- Work request -
Scan the material for "shortest". Copy every line it appears in.

- Entries provided -
Crystal; Symmetry; Method; Result
Zr₃Ti₂Au₃; #193; DFT-r2SCAN; "shortest Ti–Ti distance 2.56 Å; Ti–Au nearest-neighbor distance 2.84 Å; Zr–Au nearest-neighbor distance 2.87 Å"
Ag₅Au₄Zn; #2; DFT-r2SCAN; "shortest Au–Au distance 2.82 Å; Au–Zn nearest-neighbor distance 2.83 Å; shortest Ag–Ag distance 2.84 Å; Ag–Au nearest-neighbor distance 2.84 Å"
C₇H₁₃Br₃OTe; #2; r2SCAN+rVV10; "H–O nearest-neighbor distance 0.98 Å; C–H nearest-neighbor distance 1.09 Å; shortest C–C distance 1.33 Å; C–Br nearest-neighbor distance 1.90 Å; C–Te nearest-neighbor distance 2.10 Å; H–Br nearest-neighbor distance 2.36 Å"
ScIr₆Ga₅; #71; DFT-r2SCAN; "Ir–Ga nearest-neighbor distance 2.60 Å; Sc–Ir nearest-neighbor distance 2.70 Å"
MnPt₄; #87; DFT-r2SCAN; "shortest Pt–Pt distance 2.74 Å; Mn–Pt nearest-neighbor distance 2.75 Å"
NaNpGeO₅; #15; r2SCAN+U; "Ge–O nearest-neighbor distance 1.75 Å; Np–O nearest-neighbor distance 2.08 Å; Na–O nearest-neighbor distance 2.37 Å"
CaY₅N₆; #12; DFT-r2SCAN; "Y–N nearest-neighbor distance 2.38 Å; Ca–N nearest-neighbor distance 2.52 Å"
SrCo₂Ga₂B; #123; DFT-r2SCAN; "Co–B nearest-neighbor distance 1.98 Å; Co–Ga nearest-neighbor distance 2.44 Å; Sr–B nearest-neighbor distance 2.90 Å"
Ca2HfNbAs4; P2/m; DFT-r2SCAN; "Nb–As nearest-neighbor distance 2.68 Å; Hf–As nearest-neighbor distance 2.71 Å; Ca–As nearest-neighbor distance 2.90 Å"
CeYO2Te; I4mm; DFT-r2SCAN; "Y–O nearest-neighbor distance 2.26 Å; Ce–O nearest-neighbor distance 2.34 Å; Y–Te nearest-neighbor distance 3.48 Å"
Hf2Ni9Sb; P4/mmm; DFT-r2SCAN; "shortest Ni–Ni distance 2.60 Å; Hf–Ni nearest-neighbor distance 2.61 Å; Ni–Sb nearest-neighbor distance 2.61 Å"
Sr₂BiAlO₆; #14; DFT-r2SCAN; "Al–O nearest-neighbor distance 1.93 Å; Bi–O nearest-neighbor distance 2.09 Å; Sr–O nearest-neighbor distance 2.53 Å"
Y₂Ni₄InGe₃; #115; DFT-r2SCAN; "Ni–Ge nearest-neighbor distance 2.30 Å; Ni–In nearest-neighbor distance 2.50 Å; Y–Ge nearest-neighbor distance 3.10 Å"
TiNbRh₂; #123; DFT-r2SCAN; "Ti–Rh nearest-neighbor distance 2.60 Å; Nb–Rh nearest-neighbor distance 2.87 Å"
LaAuIn₂; #139; DFT-r2SCAN; "Au–In nearest-neighbor distance 3.05 Å; La–Au nearest-neighbor distance 3.11 Å; La–In nearest-neighbor distance 3.39 Å"
Ni₂CuGa; #225; DFT-r2SCAN; "Ni–Cu nearest-neighbor distance 2.45 Å; Ni–Ga nearest-neighbor distance 2.45 Å"
K₂NaYBr₆; #14; r2SCAN+rVV10; "Y–Br nearest-neighbor distance 2.78 Å; Na–Br nearest-neighbor distance 2.89 Å; K–Br nearest-neighbor distance 3.25 Å"
Rh₂SnS₃; #164; DFT-r2SCAN; "Rh–S nearest-neighbor distance 2.34 Å; Rh–Sn nearest-neighbor distance 2.72 Å"
Mg₄Pd₃Zn; #123; DFT-r2SCAN; "Mg–Pd nearest-neighbor distance 2.72 Å; Mg–Zn nearest-neighbor distance 2.82 Å"
CeNpPO; #36; r2SCAN+rVV10; "Np–O nearest-neighbor distance 2.26 Å; Ce–O nearest-neighbor distance 2.46 Å; Np–P nearest-neighbor distance 2.79 Å"
BTe₃O₃F₁₅; #176; r2SCAN+rVV10; "B–O nearest-neighbor distance 1.37 Å; Te–F nearest-neighbor distance 1.84 Å"
Rb₃La₃PuS₈; #166; r2SCAN+rVV10; "Pu–S nearest-neighbor distance 2.72 Å; La–S nearest-neighbor distance 2.89 Å; Rb–S nearest-neighbor distance 3.35 Å"
BaNiPdGa; R3m; DFT-r2SCAN; "Ni–Ga nearest-neighbor distance 2.51 Å; Pd–Ga nearest-neighbor distance 2.54 Å; Ba–Ni nearest-neighbor distance 3.11 Å"
TiNbRu₂; #123; DFT-r2SCAN; "Ti–Ru nearest-neighbor distance 2.65 Å; Nb–Ru nearest-neighbor distance 2.74 Å"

- Output below -
Zr₃Ti₂Au₃; #193; DFT-r2SCAN; "shortest Ti–Ti distance 2.56 Å; Ti–Au nearest-neighbor distance 2.84 Å; Zr–Au nearest-neighbor distance 2.87 Å"
Ag₅Au₄Zn; #2; DFT-r2SCAN; "shortest Au–Au distance 2.82 Å; Au–Zn nearest-neighbor distance 2.83 Å; shortest Ag–Ag distance 2.84 Å; Ag–Au nearest-neighbor distance 2.84 Å"
C₇H₁₃Br₃OTe; #2; r2SCAN+rVV10; "H–O nearest-neighbor distance 0.98 Å; C–H nearest-neighbor distance 1.09 Å; shortest C–C distance 1.33 Å; C–Br nearest-neighbor distance 1.90 Å; C–Te nearest-neighbor distance 2.10 Å; H–Br nearest-neighbor distance 2.36 Å"
MnPt₄; #87; DFT-r2SCAN; "shortest Pt–Pt distance 2.74 Å; Mn–Pt nearest-neighbor distance 2.75 Å"
Hf2Ni9Sb; P4/mmm; DFT-r2SCAN; "shortest Ni–Ni distance 2.60 Å; Hf–Ni nearest-neighbor distance 2.61 Å; Ni–Sb nearest-neighbor distance 2.61 Å"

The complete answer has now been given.